**Exercise description**
Filter the listing below, keeping every line that holds "model".

::::::::

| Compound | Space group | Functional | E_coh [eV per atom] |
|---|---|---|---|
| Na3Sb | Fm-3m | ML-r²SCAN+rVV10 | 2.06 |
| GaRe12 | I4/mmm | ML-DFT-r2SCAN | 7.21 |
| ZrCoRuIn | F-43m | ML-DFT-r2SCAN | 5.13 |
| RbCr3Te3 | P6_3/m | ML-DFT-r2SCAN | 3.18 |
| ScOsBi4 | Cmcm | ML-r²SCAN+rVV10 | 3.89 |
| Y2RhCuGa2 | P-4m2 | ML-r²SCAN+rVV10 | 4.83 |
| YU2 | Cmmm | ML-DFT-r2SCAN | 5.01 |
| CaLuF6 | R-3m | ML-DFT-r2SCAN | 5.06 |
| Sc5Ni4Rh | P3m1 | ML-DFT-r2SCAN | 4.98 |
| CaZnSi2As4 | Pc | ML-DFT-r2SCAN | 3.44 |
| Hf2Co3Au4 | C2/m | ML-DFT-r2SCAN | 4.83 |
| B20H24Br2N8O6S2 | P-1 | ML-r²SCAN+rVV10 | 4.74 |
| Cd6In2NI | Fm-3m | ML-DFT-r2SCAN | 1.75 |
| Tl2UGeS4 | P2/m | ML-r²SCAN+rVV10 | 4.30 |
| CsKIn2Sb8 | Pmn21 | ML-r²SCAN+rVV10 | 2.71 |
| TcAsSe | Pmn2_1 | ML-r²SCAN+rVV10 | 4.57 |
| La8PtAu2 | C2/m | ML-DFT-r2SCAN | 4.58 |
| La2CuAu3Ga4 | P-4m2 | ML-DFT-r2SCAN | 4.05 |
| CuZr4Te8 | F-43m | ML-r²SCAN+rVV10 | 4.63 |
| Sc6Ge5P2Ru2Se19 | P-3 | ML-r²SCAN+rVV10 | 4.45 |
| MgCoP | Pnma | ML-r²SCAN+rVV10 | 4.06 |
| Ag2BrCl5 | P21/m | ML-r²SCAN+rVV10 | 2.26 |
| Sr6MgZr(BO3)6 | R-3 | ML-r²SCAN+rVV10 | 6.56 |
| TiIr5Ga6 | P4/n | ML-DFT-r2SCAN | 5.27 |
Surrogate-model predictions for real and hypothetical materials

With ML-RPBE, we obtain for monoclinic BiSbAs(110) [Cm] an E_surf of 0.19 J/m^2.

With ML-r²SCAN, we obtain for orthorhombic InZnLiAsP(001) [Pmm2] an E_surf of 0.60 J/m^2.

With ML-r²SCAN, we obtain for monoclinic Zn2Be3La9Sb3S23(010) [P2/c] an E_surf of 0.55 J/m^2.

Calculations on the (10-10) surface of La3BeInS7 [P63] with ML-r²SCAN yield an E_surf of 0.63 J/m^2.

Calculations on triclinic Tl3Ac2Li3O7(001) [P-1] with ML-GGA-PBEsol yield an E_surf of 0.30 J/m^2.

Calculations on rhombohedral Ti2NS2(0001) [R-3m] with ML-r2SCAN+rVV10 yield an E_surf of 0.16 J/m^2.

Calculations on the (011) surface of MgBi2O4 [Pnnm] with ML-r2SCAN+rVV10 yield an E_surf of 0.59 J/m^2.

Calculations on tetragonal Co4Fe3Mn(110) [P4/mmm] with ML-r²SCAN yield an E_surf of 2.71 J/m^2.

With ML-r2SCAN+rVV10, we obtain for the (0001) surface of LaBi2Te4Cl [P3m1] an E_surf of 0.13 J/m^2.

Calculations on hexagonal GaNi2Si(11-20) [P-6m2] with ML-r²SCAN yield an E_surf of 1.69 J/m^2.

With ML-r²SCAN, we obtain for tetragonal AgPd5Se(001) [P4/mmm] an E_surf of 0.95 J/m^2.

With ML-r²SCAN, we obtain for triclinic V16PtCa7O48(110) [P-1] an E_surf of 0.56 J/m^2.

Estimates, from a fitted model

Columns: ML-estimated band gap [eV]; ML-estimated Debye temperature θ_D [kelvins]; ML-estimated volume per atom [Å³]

::::::::

**Task solution**
Surrogate-model predictions for real and hypothetical materials
Estimates, from a fitted model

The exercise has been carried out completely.